> [WHAT THE TASK ASKS]: For the entries below, the expected answer is the line with "Ba -9.198 -11.3 -2.381", the line with "Se -7.736 -1.047 -0.338", and every line between them, exactly as written, and nothing more.

[Start of Attachment]

Se -11.401 -9.245 -1.111
Se -11.395 -5.133 -1.108
Se -11.396 -1.033 -1.108
Se -7.763 -5.137 -0.366
Se -7.72 -9.288 -0.341
Se -7.727 -0.979 -0.339

Ba in place of one Se atom (Ba13In24Se47, charge +2), relaxed in r2SCAN+rVV10:
84
Lattice="0 -12.3266 0 -12.4575 0 0 0 0 -14.6137" pbc="T T T"
Se -4.26 -11.294 -14.41
Se -4.722 -7.244 -14.26
Se -4.716 -3.069 -14.251
Se -1.342 -3.363 -13.667
Ba -9.852 -11.616 -13.576
Se -1.033 -7.204 -13.496
Se -0.917 -11.489 -13.426
In -6.464 -11.213 -13.19
In -7.199 -3.029 -13.238
In -7.175 -7.11 -13.148
In -11.658 -5.103 -13.025
In -12.212 -1.529 -13.004
In -11.55 -8.965 -12.788
Se -9.772 -6.878 -12.283
Se -9.952 -2.84 -12.343
Ba -3.163 -9.251 -12.13
Ba -3.367 -5.221 -12.085
Ba -3.3 -1.073 -12.098
Se -6.743 -0.913 -11.491
Se -6.625 -9.217 -11.432
Se -6.627 -5.031 -11.441
Se -0.377 -5.119 -10.476
Se -0.334 -1.007 -10.413
Se -0.464 -9.167 -10.297
Ba -9.573 -9.144 -9.705
Ba -9.515 -5.057 -9.673
Se -3.715 -11.289 -9.55
Se -3.715 -7.191 -9.5
Se -3.694 -3.072 -9.521
Ba -9.522 -1.058 -9.507
In -5.454 -5.144 -8.86
In -5.452 -9.211 -8.836
In -5.429 -0.998 -8.819
In -0.988 -3.094 -8.748
In -1.074 -11.216 -8.638
In -1.017 -7.164 -8.646
Se -7.322 -11.26 -8.458
Se -7.334 -7.169 -8.435
Se -7.267 -3.048 -8.428
Se -10.996 -11.255 -7.651
Se -10.957 -7.169 -7.601
Se -10.983 -3.086 -7.579
Se -1.565 -1.024 -6.969
Se -1.541 -5.128 -6.929
Se -1.576 -9.221 -6.816
Se -5.197 -9.237 -6.187
Se -5.198 -5.14 -6.202
Se -5.188 -1.002 -6.173
In -11.548 -0.998 -5.859
In -7.027 -11.284 -5.814
In -11.527 -9.238 -5.805
In -7.054 -7.174 -5.772
In -11.494 -5.164 -5.81
In -7.03 -3.095 -5.762
Se -8.788 -1.042 -5.164
Se -8.796 -9.226 -5.113
Se -8.788 -5.139 -5.034
Ba -2.994 -3.09 -4.886
Ba -2.971 -11.302 -4.837
Ba -3.006 -7.184 -4.825
Se -12.101 -3.089 -4.155
Se -12.115 -11.33 -4.127
Se -12.102 -7.188 -4.085
Se -5.833 -11.294 -3.157
Se -5.865 -3.105 -3.177
Se -5.921 -7.196 -3.138
Ba -9.16 -11.321 -2.698
Ba -9.167 -3.07 -2.46
Ba -9.205 -7.245 -2.397
Se -2.478 -1.061 -2.288
Se -2.49 -9.256 -2.232
Se -2.575 -5.192 -2.249
In -0.792 -3.191 -1.697
In -5.116 -1.081 -1.556
In -0.737 -11.327 -1.502
In -5.204 -9.227 -1.523
In -0.754 -7.233 -1.539
In -5.249 -5.143 -1.442
Se -11.305 -9.378 -1.088
Se -11.369 -5.136 -1.075
Se -11.377 -1.13 -1.06
Se -7.743 -5.116 -0.37
Se -7.592 -0.922 -0.43
Se -7.729 -9.399 -0.241

Ba in place of one Se atom (Ba13In24Se47, charge +4), loosely relaxed in r2SCAN+rVV10:
84
Lattice="0 -12.3266 0 -12.4575 0 0 0 0 -14.6137" pbc="T T T"
Se -4.672 -11.299 -14.339
Se -4.661 -7.187 -14.322
Se -4.659 -3.086 -14.326
Se -1.021 -11.301 -13.429
Se -1.058 -7.225 -13.392
Se -1.052 -3.052 -13.396
In -7.144 -11.306 -13.244
In -7.111 -7.16 -13.213
In -7.108 -3.122 -13.217
In -11.622 -9.248 -13.132
In -11.62 -1.026 -13.13
In -11.687 -5.141 -13.035
Se -9.846 -11.301 -12.455
Se -9.882 -7.166 -12.52
Se -9.883 -3.117 -12.521
Ba -3.236 -9.245 -12.206
Ba -3.282 -5.137 -12.168
Ba -3.237 -1.03 -12.206
Se -6.461 -9.241 -11.5
Se -6.462 -1.04 -11.503
Se -6.589 -5.14 -11.448
Se -0.327 -5.136 -10.462
Se -0.194 -9.361 -10.352
Se -0.188 -0.915 -10.35
Ba -9.31 -9.075 -10.091
Ba -9.309 -1.2 -10.09
Ba -9.527 -5.137 -9.797
Se -3.912 -11.3 -9.619
Se -3.601 -7.204 -9.529
Se -3.603 -3.067 -9.528
In -1.422 -11.3 -8.949
In -5.493 -9.085 -8.926
In -5.369 -5.138 -8.86
In -5.496 -1.18 -8.923
In -0.897 -7.218 -8.762
In -0.896 -3.053 -8.762
Se -7.592 -11.3 -8.386
Se -7.306 -7.119 -8.42
Se -7.301 -3.154 -8.419
Se -10.868 -7.348 -7.658
Se -10.87 -2.931 -7.652
Ba -10.578 -11.301 -7.301
Se -1.385 -5.137 -6.976
Se -1.358 -9.36 -6.936
Se -1.349 -0.908 -6.935
Se -5.21 -9.268 -6.297
Se -5.21 -1.01 -6.293
Se -5.144 -5.138 -6.212
In -11.316 -5.142 -6.06
In -6.949 -11.303 -5.75
In -7.03 -7.18 -5.756
In -7.029 -3.101 -5.755
In -11.659 -8.844 -5.368
In -11.654 -1.431 -5.361
Se -8.905 -9.256 -5.089
Se -8.909 -1.021 -5.087
Se -8.798 -5.137 -5.039
Ba -3.001 -7.186 -4.905
Ba -2.999 -3.084 -4.905
Ba -3.014 -11.299 -4.836
Se -12.039 -11.299 -4.21
Se -12.208 -6.862 -3.993
Se -12.216 -3.409 -3.989
Se -5.931 -11.299 -3.2
Se -5.924 -7.216 -3.214
Se -5.924 -3.057 -3.213
Ba -9.198 -11.3 -2.381
Ba -9.236 -7.172 -2.368
Ba -9.237 -3.103 -2.369
Se -2.566 -9.239 -2.267
Se -2.564 -1.028 -2.268
Se -2.63 -5.136 -2.237
In -0.885 -11.3 -1.466
In -5.276 -9.233 -1.472
In -5.274 -5.139 -1.505
In -5.274 -1.038 -1.475
In -0.921 -7.179 -1.416
In -0.918 -3.092 -1.421
Se -11.477 -9.253 -1.181
Se -11.476 -1.02 -1.179
Se -11.48 -5.139 -1.04
Se -7.72 -5.139 -0.373
Se -7.738 -9.233 -0.335
Se -7.736 -1.047 -0.338

Ba in place of one Se atom (Ba13In24Se47, charge +3, atomic moments summing to 0.6 μB), relaxed in r2SCAN+rVV10:
84
Lattice="0 -12.3266 0 -12.4575 0 0 0 0 -14.6137" pbc="T T T"
Se -4.243 -11.292 -14.399
Se -4.735 -7.236 -14.26
Se -4.734 -3.055 -14.257
Se -1.336 -3.314 -13.657
Se -1.205 -7.092 -13.591
Ba -9.858 -11.421 -13.508
Se -0.875 -11.403 -13.39
In -6.445 -11.248 -13.179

[End of Attachment]

> [TASK ANSWER]:
Ba -9.198 -11.3 -2.381
Ba -9.236 -7.172 -2.368
Ba -9.237 -3.103 -2.369
Se -2.566 -9.239 -2.267
Se -2.564 -1.028 -2.268
Se -2.63 -5.136 -2.237
In -0.885 -11.3 -1.466
In -5.276 -9.233 -1.472
In -5.274 -5.139 -1.505
In -5.274 -1.038 -1.475
In -0.921 -7.179 -1.416
In -0.918 -3.092 -1.421
Se -11.477 -9.253 -1.181
Se -11.476 -1.02 -1.179
Se -11.48 -5.139 -1.04
Se -7.72 -5.139 -0.373
Se -7.738 -9.233 -0.335
Se -7.736 -1.047 -0.338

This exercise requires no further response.